PROBLEM TO WORK ON
Transcribe each entry shown below with no difference from the original.

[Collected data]
::::

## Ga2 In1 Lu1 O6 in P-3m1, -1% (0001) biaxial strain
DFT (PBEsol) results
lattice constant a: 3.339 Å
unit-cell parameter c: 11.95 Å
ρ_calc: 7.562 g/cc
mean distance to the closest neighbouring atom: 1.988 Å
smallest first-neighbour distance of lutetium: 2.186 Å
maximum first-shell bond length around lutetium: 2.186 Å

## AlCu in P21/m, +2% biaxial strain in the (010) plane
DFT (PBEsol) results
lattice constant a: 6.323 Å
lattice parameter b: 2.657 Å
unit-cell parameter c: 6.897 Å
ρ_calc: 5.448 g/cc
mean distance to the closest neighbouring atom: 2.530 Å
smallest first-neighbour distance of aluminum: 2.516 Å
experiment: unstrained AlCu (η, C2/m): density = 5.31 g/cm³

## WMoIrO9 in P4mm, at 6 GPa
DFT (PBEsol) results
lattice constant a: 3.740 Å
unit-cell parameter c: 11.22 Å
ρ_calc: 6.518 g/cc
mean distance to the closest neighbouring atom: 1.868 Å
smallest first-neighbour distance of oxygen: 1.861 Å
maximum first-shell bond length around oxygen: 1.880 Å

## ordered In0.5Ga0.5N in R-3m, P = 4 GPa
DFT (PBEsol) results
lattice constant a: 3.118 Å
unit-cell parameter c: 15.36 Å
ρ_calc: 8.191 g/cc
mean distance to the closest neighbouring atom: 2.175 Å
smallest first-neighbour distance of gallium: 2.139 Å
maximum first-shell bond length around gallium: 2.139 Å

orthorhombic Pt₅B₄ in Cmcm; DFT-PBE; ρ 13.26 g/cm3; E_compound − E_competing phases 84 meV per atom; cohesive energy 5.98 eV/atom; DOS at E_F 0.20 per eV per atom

::::

RESPONSE
## Ga2 In1 Lu1 O6 in P-3m1, -1% (0001) biaxial strain
DFT (PBEsol) results
lattice constant a: 3.339 Å
unit-cell parameter c: 11.95 Å
ρ_calc: 7.562 g/cc
mean distance to the closest neighbouring atom: 1.988 Å
smallest first-neighbour distance of lutetium: 2.186 Å
maximum first-shell bond length around lutetium: 2.186 Å

## AlCu in P21/m, +2% biaxial strain in the (010) plane
DFT (PBEsol) results
lattice constant a: 6.323 Å
lattice parameter b: 2.657 Å
unit-cell parameter c: 6.897 Å
ρ_calc: 5.448 g/cc
mean distance to the closest neighbouring atom: 2.530 Å
smallest first-neighbour distance of aluminum: 2.516 Å
experiment: unstrained AlCu (η, C2/m): density = 5.31 g/cm³

## WMoIrO9 in P4mm, at 6 GPa
DFT (PBEsol) results
lattice constant a: 3.740 Å
unit-cell parameter c: 11.22 Å
ρ_calc: 6.518 g/cc
mean distance to the closest neighbouring atom: 1.868 Å
smallest first-neighbour distance of oxygen: 1.861 Å
maximum first-shell bond length around oxygen: 1.880 Å

## ordered In0.5Ga0.5N in R-3m, P = 4 GPa
DFT (PBEsol) results
lattice constant a: 3.118 Å
unit-cell parameter c: 15.36 Å
ρ_calc: 8.191 g/cc
mean distance to the closest neighbouring atom: 2.175 Å
smallest first-neighbour distance of gallium: 2.139 Å
maximum first-shell bond length around gallium: 2.139 Å

orthorhombic Pt₅B₄ in Cmcm; DFT-PBE; ρ 13.26 g/cm3; E_compound − E_competing phases 84 meV per atom; cohesive energy 5.98 eV/atom; DOS at E_F 0.20 per eV per atom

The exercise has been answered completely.